* **WORK TO COMPLETE**: The lines from the start of the records below through the line containing "r²SCAN gives ZnNb2Ta" are to be copied exactly, both ends included, with nothing added.

┄┄┄┄┄┄┄┄┄┄

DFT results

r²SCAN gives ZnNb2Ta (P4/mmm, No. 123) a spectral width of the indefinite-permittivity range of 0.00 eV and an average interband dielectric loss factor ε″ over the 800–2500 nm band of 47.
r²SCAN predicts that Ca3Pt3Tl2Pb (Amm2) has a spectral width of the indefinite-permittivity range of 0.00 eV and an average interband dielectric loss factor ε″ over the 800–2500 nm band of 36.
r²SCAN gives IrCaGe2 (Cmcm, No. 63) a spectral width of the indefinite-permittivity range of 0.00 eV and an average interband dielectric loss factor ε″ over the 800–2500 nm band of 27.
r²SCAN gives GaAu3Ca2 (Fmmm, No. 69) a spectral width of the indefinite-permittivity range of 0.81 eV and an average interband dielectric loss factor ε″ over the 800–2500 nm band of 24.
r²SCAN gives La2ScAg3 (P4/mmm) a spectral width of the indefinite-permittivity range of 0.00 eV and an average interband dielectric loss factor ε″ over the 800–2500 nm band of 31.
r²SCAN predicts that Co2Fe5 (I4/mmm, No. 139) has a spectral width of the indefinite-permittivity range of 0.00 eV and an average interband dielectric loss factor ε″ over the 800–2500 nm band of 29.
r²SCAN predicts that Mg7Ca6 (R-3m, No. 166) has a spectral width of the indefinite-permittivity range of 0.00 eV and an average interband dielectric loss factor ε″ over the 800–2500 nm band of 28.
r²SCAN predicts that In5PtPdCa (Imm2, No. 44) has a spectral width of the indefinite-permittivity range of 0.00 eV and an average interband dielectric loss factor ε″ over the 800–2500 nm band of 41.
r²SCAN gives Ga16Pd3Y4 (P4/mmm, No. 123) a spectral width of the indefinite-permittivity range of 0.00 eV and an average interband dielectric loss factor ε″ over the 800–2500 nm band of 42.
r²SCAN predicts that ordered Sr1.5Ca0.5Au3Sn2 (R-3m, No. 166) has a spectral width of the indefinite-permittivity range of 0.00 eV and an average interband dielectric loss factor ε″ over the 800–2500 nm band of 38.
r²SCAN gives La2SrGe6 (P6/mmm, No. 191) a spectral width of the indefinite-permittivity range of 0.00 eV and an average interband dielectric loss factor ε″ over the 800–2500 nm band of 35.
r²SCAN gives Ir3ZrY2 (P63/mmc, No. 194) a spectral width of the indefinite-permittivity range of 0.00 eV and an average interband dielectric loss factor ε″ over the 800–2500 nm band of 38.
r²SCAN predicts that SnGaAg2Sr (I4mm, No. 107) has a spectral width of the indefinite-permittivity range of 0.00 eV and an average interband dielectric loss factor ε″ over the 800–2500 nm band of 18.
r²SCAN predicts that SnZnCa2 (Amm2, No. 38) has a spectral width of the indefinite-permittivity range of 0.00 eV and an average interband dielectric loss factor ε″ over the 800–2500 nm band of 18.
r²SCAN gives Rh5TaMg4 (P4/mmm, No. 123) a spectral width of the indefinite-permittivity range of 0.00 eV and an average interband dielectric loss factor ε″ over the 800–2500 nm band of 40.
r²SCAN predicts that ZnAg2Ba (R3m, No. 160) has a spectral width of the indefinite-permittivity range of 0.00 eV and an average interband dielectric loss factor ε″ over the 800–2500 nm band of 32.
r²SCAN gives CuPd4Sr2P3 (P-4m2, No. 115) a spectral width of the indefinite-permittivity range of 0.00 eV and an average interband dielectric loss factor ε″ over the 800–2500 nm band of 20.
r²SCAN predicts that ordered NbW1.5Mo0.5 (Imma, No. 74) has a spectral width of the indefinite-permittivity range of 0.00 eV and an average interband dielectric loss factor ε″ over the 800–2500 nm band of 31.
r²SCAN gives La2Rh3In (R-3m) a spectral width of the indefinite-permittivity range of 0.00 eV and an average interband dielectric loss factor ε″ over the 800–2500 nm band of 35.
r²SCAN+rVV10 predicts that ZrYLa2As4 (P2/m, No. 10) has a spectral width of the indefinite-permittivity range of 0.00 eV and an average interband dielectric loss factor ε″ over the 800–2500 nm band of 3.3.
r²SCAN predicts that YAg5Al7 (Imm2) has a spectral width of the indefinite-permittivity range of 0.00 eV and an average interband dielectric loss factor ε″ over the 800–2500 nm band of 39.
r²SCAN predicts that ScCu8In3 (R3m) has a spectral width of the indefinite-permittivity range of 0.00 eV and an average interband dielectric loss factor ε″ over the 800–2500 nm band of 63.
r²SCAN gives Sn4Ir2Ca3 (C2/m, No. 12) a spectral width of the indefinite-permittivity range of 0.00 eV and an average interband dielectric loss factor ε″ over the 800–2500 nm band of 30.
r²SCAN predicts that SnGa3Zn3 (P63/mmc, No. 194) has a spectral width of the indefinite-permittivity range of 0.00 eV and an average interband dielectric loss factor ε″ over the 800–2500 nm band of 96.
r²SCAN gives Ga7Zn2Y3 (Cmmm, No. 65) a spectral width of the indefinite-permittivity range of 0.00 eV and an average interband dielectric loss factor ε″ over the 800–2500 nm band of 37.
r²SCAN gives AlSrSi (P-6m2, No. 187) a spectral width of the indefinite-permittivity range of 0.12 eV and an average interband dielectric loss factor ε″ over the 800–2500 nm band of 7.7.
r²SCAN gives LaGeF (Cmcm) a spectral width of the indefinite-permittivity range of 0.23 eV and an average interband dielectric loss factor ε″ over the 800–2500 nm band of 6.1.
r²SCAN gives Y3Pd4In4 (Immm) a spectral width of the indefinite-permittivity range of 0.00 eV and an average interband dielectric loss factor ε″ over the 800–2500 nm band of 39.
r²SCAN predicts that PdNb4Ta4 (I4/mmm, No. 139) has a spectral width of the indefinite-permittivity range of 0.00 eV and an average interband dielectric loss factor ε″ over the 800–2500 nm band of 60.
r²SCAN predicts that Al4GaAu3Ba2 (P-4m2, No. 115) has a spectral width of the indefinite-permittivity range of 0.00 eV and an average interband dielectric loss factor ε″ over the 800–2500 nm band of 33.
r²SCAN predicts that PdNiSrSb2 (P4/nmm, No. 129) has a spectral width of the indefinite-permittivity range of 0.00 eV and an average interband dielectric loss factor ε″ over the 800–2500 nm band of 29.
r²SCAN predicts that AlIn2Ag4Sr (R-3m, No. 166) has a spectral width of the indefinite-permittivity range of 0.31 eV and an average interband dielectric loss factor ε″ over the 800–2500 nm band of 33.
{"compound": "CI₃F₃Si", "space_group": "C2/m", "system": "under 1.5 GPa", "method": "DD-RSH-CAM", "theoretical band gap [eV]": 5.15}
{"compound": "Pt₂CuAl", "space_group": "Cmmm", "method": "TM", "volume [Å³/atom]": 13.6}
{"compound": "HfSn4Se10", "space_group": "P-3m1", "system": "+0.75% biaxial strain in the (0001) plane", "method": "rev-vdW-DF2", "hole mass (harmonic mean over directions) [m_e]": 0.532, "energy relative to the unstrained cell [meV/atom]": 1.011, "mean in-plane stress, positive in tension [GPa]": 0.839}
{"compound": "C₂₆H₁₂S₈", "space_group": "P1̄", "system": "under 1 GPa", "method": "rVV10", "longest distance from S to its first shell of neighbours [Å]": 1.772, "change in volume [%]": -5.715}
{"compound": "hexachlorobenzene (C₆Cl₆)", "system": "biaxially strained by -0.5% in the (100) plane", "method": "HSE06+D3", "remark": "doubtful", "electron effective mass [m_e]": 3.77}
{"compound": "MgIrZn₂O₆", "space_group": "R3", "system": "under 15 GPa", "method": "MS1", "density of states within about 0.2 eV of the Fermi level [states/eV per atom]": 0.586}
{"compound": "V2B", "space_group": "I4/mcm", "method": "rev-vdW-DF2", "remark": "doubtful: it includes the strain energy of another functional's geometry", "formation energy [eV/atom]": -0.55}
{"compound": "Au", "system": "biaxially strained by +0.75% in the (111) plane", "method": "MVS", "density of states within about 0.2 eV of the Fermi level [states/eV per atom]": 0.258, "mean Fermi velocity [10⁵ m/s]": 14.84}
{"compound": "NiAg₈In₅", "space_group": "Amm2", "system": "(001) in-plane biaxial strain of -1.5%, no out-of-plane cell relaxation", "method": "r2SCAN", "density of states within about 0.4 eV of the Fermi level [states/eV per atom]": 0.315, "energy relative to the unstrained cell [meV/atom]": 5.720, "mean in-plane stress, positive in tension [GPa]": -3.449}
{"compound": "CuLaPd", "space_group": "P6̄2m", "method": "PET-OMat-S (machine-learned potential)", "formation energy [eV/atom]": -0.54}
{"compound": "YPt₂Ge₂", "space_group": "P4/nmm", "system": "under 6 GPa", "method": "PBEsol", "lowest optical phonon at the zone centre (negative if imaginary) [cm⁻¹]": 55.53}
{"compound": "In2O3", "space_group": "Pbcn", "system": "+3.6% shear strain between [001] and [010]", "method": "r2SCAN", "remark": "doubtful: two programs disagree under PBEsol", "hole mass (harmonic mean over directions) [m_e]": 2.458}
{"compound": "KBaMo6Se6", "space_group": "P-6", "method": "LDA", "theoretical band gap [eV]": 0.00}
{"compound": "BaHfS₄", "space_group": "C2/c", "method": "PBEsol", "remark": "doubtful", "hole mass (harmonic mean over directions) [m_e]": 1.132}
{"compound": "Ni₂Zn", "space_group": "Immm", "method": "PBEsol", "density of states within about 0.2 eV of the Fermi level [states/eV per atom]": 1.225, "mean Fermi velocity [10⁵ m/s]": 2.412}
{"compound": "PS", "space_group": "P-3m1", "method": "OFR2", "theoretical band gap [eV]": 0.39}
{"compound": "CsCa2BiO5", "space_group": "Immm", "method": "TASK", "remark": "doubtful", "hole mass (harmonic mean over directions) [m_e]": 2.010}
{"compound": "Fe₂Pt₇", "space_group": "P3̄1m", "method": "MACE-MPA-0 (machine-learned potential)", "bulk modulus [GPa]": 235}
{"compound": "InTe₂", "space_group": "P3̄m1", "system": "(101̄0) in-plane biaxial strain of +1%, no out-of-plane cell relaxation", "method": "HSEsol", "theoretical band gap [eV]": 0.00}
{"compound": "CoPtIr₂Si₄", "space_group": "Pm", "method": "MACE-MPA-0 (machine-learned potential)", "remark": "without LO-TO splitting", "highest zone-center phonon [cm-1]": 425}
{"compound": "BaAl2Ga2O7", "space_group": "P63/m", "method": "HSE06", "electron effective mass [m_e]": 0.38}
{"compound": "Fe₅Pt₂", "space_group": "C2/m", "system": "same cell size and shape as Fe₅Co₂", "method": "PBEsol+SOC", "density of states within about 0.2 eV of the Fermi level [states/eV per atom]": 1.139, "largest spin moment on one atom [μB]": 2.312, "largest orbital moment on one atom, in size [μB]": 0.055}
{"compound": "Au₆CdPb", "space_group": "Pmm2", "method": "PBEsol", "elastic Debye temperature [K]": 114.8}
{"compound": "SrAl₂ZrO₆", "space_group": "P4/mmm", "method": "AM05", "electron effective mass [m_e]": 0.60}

┄┄┄┄┄┄┄┄┄┄

* **EXPECTED OUTPUT**:
DFT results

r²SCAN gives ZnNb2Ta (P4/mmm, No. 123) a spectral width of the indefinite-permittivity range of 0.00 eV and an average interband dielectric loss factor ε″ over the 800–2500 nm band of 47.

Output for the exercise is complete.